WHAT TO WORK ON >> Copy every line from the material below that holds "compound".

------ RAW DATA

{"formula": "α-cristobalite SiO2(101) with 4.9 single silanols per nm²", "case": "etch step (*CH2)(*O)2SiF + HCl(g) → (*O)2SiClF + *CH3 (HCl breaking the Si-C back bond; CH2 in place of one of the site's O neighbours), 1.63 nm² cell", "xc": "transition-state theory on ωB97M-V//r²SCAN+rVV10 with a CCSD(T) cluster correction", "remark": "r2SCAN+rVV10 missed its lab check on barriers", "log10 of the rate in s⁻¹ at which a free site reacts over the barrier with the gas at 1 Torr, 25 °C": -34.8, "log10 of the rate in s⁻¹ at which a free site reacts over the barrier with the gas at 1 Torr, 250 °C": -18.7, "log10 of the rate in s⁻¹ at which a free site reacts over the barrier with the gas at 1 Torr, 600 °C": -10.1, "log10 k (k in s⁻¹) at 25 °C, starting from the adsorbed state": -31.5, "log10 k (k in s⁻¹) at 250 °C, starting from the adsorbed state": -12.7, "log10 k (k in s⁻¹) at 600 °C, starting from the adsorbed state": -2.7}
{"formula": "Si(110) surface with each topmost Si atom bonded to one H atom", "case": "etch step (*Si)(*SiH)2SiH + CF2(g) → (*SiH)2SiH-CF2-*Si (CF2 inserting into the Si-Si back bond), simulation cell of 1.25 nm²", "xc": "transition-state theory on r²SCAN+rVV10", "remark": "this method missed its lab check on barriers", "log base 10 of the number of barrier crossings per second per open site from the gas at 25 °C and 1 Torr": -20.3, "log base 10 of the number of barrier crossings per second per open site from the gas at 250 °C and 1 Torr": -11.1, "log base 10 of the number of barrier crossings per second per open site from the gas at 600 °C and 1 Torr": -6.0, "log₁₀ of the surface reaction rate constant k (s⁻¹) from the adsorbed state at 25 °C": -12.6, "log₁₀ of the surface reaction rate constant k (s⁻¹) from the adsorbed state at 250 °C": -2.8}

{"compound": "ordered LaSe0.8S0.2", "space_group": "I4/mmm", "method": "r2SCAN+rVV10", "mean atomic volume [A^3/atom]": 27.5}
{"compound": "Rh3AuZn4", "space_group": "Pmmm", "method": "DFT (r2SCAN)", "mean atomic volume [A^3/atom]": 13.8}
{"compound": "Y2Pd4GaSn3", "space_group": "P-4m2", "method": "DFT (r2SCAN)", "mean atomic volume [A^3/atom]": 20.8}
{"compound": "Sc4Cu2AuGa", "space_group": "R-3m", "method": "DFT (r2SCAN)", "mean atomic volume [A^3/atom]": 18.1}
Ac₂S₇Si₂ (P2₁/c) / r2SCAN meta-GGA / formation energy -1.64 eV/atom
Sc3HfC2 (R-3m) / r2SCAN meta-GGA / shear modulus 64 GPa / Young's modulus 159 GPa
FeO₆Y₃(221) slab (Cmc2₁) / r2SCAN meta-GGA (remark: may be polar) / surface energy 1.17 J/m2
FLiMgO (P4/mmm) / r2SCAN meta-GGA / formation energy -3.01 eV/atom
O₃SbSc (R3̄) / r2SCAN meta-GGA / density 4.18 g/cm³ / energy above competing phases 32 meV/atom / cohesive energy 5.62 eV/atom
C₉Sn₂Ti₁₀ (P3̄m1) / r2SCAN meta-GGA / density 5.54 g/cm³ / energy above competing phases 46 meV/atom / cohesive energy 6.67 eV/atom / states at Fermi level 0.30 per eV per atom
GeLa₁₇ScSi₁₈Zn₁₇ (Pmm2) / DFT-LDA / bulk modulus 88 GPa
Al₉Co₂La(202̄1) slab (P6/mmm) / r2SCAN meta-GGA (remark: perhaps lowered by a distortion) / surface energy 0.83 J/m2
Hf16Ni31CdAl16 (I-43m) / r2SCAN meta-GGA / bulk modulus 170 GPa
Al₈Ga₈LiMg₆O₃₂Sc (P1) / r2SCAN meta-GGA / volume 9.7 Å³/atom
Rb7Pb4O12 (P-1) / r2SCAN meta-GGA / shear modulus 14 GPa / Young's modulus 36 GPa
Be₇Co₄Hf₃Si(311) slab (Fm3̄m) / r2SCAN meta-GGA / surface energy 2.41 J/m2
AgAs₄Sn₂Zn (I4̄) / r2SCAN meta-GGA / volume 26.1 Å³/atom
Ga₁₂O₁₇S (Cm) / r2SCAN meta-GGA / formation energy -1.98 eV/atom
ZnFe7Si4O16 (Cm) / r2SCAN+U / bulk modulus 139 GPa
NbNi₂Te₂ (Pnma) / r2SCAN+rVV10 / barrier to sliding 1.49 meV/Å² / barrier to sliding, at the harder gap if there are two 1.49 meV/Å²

------------

RESULT >>
{"compound": "ordered LaSe0.8S0.2", "space_group": "I4/mmm", "method": "r2SCAN+rVV10", "mean atomic volume [A^3/atom]": 27.5}
{"compound": "Rh3AuZn4", "space_group": "Pmmm", "method": "DFT (r2SCAN)", "mean atomic volume [A^3/atom]": 13.8}
{"compound": "Y2Pd4GaSn3", "space_group": "P-4m2", "method": "DFT (r2SCAN)", "mean atomic volume [A^3/atom]": 20.8}
{"compound": "Sc4Cu2AuGa", "space_group": "R-3m", "method": "DFT (r2SCAN)", "mean atomic volume [A^3/atom]": 18.1}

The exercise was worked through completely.